- WHAT THE EXERCISE ASKS
From the opening line of the records through the line bearing "Copper replacing bismuth", set down every line exactly.
:: MATERIAL FOR THIS TASK
orthorhombic AsBa2ScTe2 in Pnma, #62 was studied in ML-r2SCAN+rVV10, where its formation enthalpy equals -1.75 eV atom⁻¹.
Within ML-r²SCAN, hexagonal Ca4O9Ta2 in P63/m, #176 is found to have a static dielectric constant ε0 of 13.6.
trigonal Br6CrKV in P-31c, #163 was studied in ML-r2SCAN+U+rVV10, where its electron effective mass m* equals 9.5 m₀.
Within ML-r²SCAN, the (001) facet of monoclinic Ba8InPd2Pt in P2/m, #10 is found to have a surface formation energy of 0.35 J/m².
Within ML-r2SCAN with HSE06's shift, amorphous Zn43Ge25Fe21Zr11 oxide (remark: a learned potential made the glass; this method failed a lab check) is found to have an estimated E_Tauc of 3.81 eV.
Copper replacing bismuth (CuBi) in monoclinic Bi14O24S in Cm, #8 was studied in an ML model of the study of a defect (r2SCAN, against HSE06's band edges) (remark: further charges may be stable), where its defect formation energy for a midgap Fermi level, minimized over the allowed atomic chemical potentials equals 0.89 eV.
Within ML-r2SCAN+rVV10, amorphous As56Ge15Se29 (remark: a learned potential made the glass) is found to have an E-modulus of 24.3 GPa.
Within ML-r²SCAN, orthorhombic Ba2O27Sb6SrTa6 in Immm, #71 is found to have an electron effective mass m* of 0.85 m₀.
triclinic Cl31RbRe8Se8Te8 in P1, #1 was studied in ML-HSE06+D3, where its estimated E_gap equals 2.14 eV.
Na3Mn2TeCl12 in C2/c was studied in ML-r2SCAN+rVV10, where its effective mass of a hole (m*h) equals 9.4 m₀.
An isolated Zn solute atom in hexagonal Sc in P63/mmc, #194 was studied in ML-r²SCAN, where its enthalpy of dissolution of the solute from its elemental form equals -0.42 eV.
Within ML-r2SCAN+rVV10, Cu(111) on NaTaO3(120) (orthorhombic perovskite structure) (remark: this method failed a lab check) is found to have a work of separation of 0.65 J/m².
::::
- PROBLEM SOLUTION
orthorhombic AsBa2ScTe2 in Pnma, #62 was studied in ML-r2SCAN+rVV10, where its formation enthalpy equals -1.75 eV atom⁻¹.
Within ML-r²SCAN, hexagonal Ca4O9Ta2 in P63/m, #176 is found to have a static dielectric constant ε0 of 13.6.
trigonal Br6CrKV in P-31c, #163 was studied in ML-r2SCAN+U+rVV10, where its electron effective mass m* equals 9.5 m₀.
Within ML-r²SCAN, the (001) facet of monoclinic Ba8InPd2Pt in P2/m, #10 is found to have a surface formation energy of 0.35 J/m².
Within ML-r2SCAN with HSE06's shift, amorphous Zn43Ge25Fe21Zr11 oxide (remark: a learned potential made the glass; this method failed a lab check) is found to have an estimated E_Tauc of 3.81 eV.
Copper replacing bismuth (CuBi) in monoclinic Bi14O24S in Cm, #8 was studied in an ML model of the study of a defect (r2SCAN, against HSE06's band edges) (remark: further charges may be stable), where its defect formation energy for a midgap Fermi level, minimized over the allowed atomic chemical potentials equals 0.89 eV.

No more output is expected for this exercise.